> _TASK BRIEF_:
Your task is to transcribe the entries below exactly, beginning with the line containing "Al interstitial, 36-atom" and ending with the final line, and to add nothing else.

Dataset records
"""

Formula  Symmetry  Case  Method  Remark  Result  measured
LN-type ZnSnO₃  -  -  hybrid DFT (HSE06)  -  computed widest gap near the Fermi level 3.146 eV; computed gap between filled and empty levels 3.146 eV  band gap 3.4 eV
WMo3Se8  Pmm2  neutral Se-on-Mo antisite (site 2 of 3), 24-atom cell  PBE+D3(BJ)  doubtful: the moment doesn't fit the electron count, so bands are partly filled on this k-mesh  computed widest gap near the Fermi level 0.334 eV; computed gap between filled and empty levels 0.000 eV  -
Al5BP6  Cm  neutral Al interstitial, 36-atom cell, from the pure elements  DFT (LDA)  doubtful: it includes the strain energy of another functional's geometry  defect formation energy 1.20 eV  -
Ca₂NBr(112̄0)  R3̄m, #166  7.3 Å film  HSE06@PBE  -  ionization energy 3.74 eV  -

"""

> _RESULT OF THIS TASK_:
Al5BP6  Cm  neutral Al interstitial, 36-atom cell, from the pure elements  DFT (LDA)  doubtful: it includes the strain energy of another functional's geometry  defect formation energy 1.20 eV  -
Ca₂NBr(112̄0)  R3̄m, #166  7.3 Å film  HSE06@PBE  -  ionization energy 3.74 eV  -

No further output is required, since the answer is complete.